- **Exercise details**:
Among the lines of data below, reproduce only those from the one with "Sc_Hf center, 1/8" through the one with "According to r²SCAN+rVV10, the Mo(110)/SrHfO3(001)", exactly as they stand, both ends included.

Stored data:
•••••
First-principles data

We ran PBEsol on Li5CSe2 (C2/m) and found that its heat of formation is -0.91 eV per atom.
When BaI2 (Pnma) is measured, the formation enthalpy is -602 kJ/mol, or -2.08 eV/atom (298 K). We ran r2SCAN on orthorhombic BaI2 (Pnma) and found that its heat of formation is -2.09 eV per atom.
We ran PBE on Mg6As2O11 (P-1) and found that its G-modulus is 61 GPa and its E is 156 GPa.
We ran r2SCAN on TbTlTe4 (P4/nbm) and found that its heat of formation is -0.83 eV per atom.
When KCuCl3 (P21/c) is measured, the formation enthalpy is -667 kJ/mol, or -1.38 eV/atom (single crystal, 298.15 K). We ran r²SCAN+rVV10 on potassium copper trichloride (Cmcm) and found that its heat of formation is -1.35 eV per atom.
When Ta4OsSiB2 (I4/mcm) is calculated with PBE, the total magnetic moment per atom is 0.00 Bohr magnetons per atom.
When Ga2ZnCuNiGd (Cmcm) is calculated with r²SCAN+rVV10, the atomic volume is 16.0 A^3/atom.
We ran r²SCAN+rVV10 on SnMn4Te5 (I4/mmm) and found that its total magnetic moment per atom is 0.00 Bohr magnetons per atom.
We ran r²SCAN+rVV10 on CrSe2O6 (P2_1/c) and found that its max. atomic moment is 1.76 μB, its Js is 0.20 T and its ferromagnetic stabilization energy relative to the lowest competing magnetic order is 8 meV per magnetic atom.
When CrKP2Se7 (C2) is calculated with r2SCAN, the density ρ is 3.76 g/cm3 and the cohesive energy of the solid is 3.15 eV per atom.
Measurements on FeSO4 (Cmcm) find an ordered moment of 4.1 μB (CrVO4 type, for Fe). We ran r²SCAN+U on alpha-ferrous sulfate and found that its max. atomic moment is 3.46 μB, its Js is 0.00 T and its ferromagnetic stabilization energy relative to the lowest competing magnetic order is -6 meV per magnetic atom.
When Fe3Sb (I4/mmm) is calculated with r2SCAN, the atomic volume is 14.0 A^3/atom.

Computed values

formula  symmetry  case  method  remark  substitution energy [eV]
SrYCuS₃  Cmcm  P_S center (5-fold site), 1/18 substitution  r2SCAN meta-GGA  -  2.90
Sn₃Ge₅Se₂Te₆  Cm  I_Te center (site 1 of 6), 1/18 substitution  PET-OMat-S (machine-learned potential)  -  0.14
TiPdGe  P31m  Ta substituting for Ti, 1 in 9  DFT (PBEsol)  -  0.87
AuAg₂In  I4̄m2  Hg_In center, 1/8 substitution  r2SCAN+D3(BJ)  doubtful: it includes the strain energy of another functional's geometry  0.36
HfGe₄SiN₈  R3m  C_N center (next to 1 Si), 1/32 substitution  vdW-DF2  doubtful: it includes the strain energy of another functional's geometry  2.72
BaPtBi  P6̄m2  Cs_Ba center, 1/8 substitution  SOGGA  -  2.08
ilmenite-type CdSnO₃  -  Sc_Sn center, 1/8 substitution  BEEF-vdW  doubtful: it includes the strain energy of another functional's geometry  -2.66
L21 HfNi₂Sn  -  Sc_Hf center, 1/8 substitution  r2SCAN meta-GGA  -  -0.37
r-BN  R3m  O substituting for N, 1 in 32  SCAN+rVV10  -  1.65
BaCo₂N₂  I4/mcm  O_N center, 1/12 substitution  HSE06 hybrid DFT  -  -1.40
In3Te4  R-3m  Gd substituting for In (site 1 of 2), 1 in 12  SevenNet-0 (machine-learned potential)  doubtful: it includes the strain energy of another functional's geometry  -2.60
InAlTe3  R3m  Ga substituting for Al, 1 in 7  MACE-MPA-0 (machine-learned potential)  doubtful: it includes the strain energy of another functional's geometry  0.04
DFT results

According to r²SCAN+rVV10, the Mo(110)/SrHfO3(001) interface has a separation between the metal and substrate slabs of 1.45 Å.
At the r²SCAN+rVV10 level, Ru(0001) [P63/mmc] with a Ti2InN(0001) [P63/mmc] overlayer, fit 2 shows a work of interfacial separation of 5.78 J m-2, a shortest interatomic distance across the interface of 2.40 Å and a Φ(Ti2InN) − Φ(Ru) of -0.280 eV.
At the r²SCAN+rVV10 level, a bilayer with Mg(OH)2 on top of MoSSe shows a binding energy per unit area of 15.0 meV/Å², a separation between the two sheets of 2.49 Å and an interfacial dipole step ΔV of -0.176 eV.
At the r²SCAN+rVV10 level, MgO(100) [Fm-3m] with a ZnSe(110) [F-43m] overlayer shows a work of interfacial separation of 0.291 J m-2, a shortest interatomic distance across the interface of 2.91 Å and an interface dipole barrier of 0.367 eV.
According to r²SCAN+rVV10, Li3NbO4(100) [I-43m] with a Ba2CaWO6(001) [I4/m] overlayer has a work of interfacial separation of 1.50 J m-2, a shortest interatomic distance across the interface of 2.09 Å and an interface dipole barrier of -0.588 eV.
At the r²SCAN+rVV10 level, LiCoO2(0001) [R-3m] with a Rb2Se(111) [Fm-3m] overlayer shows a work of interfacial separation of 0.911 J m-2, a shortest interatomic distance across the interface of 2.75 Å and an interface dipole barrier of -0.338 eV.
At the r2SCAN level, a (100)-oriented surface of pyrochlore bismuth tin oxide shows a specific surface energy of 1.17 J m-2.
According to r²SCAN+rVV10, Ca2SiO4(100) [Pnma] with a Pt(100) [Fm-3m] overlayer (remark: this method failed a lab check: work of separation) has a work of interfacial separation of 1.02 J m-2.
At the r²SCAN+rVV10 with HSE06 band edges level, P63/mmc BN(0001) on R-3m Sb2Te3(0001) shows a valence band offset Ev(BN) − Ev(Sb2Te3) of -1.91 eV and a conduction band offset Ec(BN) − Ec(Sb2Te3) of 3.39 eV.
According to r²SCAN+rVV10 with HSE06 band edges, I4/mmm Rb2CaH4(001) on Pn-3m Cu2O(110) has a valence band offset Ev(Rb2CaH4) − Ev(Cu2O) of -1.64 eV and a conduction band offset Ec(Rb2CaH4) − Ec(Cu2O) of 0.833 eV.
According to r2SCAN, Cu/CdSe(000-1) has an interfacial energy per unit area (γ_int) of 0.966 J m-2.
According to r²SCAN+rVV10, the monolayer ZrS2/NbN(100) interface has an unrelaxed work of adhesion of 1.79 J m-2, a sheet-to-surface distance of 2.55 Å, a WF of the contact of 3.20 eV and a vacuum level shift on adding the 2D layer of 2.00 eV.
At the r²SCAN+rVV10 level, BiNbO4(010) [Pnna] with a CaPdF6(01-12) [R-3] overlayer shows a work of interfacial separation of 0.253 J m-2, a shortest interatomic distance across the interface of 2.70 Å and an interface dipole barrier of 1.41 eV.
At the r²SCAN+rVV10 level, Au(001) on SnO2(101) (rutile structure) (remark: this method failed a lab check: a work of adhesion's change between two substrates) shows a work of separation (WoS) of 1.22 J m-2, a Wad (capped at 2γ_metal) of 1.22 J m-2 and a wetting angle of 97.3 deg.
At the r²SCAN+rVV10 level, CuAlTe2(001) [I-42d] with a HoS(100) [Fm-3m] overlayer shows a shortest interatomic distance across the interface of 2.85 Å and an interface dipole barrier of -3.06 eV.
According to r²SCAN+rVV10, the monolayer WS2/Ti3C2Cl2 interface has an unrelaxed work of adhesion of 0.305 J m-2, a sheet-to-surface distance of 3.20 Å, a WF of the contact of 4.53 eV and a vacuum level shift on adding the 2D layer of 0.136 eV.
•••••
- **Task answer**:
L21 HfNi₂Sn  -  Sc_Hf center, 1/8 substitution  r2SCAN meta-GGA  -  -0.37
r-BN  R3m  O substituting for N, 1 in 32  SCAN+rVV10  -  1.65
BaCo₂N₂  I4/mcm  O_N center, 1/12 substitution  HSE06 hybrid DFT  -  -1.40
In3Te4  R-3m  Gd substituting for In (site 1 of 2), 1 in 12  SevenNet-0 (machine-learned potential)  doubtful: it includes the strain energy of another functional's geometry  -2.60
InAlTe3  R3m  Ga substituting for Al, 1 in 7  MACE-MPA-0 (machine-learned potential)  doubtful: it includes the strain energy of another functional's geometry  0.04
DFT results

According to r²SCAN+rVV10, the Mo(110)/SrHfO3(001) interface has a separation between the metal and substrate slabs of 1.45 Å.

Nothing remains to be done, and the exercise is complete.